**Task details:** Search the data for the word "substitutional" and copy each line that has it.

Content starts

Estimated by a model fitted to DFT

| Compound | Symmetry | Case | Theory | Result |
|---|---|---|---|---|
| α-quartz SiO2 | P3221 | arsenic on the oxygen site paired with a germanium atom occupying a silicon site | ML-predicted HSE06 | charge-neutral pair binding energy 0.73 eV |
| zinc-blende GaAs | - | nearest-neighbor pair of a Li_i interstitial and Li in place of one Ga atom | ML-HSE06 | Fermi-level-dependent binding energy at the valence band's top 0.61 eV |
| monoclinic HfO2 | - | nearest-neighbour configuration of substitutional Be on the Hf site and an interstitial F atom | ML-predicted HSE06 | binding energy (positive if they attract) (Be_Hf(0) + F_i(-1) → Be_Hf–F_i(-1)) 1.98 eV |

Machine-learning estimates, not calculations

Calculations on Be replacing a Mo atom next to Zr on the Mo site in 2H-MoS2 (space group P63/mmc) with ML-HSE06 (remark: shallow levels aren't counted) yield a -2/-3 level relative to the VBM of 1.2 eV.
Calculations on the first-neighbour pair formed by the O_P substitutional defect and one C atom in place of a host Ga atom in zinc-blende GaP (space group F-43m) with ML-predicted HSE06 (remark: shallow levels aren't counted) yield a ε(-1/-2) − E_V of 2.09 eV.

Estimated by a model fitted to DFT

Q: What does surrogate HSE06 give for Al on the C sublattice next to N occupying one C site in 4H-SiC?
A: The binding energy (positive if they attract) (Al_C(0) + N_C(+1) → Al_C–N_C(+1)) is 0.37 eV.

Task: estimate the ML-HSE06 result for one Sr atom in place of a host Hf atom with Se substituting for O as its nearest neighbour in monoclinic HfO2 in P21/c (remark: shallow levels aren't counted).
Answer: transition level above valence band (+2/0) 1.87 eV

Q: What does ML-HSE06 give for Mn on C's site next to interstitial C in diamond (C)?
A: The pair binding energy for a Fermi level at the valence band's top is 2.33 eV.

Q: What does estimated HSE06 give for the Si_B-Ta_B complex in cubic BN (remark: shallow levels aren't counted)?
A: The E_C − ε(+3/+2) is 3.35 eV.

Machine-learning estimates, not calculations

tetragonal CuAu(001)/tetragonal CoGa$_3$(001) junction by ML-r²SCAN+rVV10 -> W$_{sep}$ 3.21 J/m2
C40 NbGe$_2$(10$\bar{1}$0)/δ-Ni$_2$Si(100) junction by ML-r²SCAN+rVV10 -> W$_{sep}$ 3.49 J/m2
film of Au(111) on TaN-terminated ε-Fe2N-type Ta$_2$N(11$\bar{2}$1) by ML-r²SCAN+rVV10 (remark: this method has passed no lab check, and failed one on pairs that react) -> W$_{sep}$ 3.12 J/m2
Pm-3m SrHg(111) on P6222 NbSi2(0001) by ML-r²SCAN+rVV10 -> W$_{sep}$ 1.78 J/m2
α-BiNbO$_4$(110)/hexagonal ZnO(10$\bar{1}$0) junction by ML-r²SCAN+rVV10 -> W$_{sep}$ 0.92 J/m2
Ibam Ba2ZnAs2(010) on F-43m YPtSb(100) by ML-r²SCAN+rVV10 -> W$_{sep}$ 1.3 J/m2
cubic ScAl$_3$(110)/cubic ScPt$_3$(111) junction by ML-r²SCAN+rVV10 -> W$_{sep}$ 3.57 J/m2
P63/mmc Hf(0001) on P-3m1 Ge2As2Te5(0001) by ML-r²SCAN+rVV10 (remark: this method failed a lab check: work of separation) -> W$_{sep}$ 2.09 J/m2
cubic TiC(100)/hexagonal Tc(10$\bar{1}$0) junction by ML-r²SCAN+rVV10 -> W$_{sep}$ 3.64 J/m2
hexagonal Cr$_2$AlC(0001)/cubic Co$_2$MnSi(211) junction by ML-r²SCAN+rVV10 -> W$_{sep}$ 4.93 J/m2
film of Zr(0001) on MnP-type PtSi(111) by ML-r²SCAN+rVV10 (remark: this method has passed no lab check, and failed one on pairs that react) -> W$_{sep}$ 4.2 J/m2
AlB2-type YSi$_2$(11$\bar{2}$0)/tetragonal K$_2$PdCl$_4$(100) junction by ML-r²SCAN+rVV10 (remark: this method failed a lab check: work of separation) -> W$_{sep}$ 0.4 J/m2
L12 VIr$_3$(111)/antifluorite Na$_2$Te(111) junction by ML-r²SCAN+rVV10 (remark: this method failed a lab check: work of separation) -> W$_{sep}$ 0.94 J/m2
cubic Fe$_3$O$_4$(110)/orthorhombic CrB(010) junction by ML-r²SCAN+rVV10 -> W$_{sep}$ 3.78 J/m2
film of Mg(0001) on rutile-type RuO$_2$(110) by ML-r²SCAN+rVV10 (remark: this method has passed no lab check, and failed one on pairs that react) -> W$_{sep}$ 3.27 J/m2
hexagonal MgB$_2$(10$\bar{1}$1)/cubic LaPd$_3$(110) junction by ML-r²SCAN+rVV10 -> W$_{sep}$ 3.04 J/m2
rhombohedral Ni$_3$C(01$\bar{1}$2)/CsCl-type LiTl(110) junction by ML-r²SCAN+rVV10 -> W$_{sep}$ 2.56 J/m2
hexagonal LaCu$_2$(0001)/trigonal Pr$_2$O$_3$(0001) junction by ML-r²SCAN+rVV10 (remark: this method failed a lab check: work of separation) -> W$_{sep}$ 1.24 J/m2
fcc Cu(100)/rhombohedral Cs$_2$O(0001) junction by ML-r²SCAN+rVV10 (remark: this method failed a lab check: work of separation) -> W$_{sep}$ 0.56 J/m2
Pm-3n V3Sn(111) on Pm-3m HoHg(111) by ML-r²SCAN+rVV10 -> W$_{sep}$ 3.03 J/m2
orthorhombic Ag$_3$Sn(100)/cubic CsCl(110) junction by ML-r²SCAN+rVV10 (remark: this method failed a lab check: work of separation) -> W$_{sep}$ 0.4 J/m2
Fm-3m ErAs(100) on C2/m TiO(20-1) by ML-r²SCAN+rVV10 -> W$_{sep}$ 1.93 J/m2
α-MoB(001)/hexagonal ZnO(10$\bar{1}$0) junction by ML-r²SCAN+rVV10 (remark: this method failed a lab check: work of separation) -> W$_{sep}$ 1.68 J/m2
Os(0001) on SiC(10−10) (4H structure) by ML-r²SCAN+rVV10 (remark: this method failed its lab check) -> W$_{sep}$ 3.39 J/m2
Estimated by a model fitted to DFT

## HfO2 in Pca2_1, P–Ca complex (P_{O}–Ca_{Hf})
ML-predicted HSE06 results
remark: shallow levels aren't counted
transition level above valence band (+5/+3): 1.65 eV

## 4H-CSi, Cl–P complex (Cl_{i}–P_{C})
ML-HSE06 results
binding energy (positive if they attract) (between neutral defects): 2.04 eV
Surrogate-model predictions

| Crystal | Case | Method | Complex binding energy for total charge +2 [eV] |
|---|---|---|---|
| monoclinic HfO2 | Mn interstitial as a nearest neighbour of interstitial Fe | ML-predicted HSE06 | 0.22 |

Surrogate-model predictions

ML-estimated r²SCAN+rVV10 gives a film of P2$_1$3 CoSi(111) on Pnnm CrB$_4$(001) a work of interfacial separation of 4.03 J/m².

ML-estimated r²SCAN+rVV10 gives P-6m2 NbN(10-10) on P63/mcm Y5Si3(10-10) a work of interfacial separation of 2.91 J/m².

Content ends

**Written answer:**
| monoclinic HfO2 | - | nearest-neighbour configuration of substitutional Be on the Hf site and an interstitial F atom | ML-predicted HSE06 | binding energy (positive if they attract) (Be_Hf(0) + F_i(-1) → Be_Hf–F_i(-1)) 1.98 eV |
Calculations on the first-neighbour pair formed by the O_P substitutional defect and one C atom in place of a host Ga atom in zinc-blende GaP (space group F-43m) with ML-predicted HSE06 (remark: shallow levels aren't counted) yield a ε(-1/-2) − E_V of 2.09 eV.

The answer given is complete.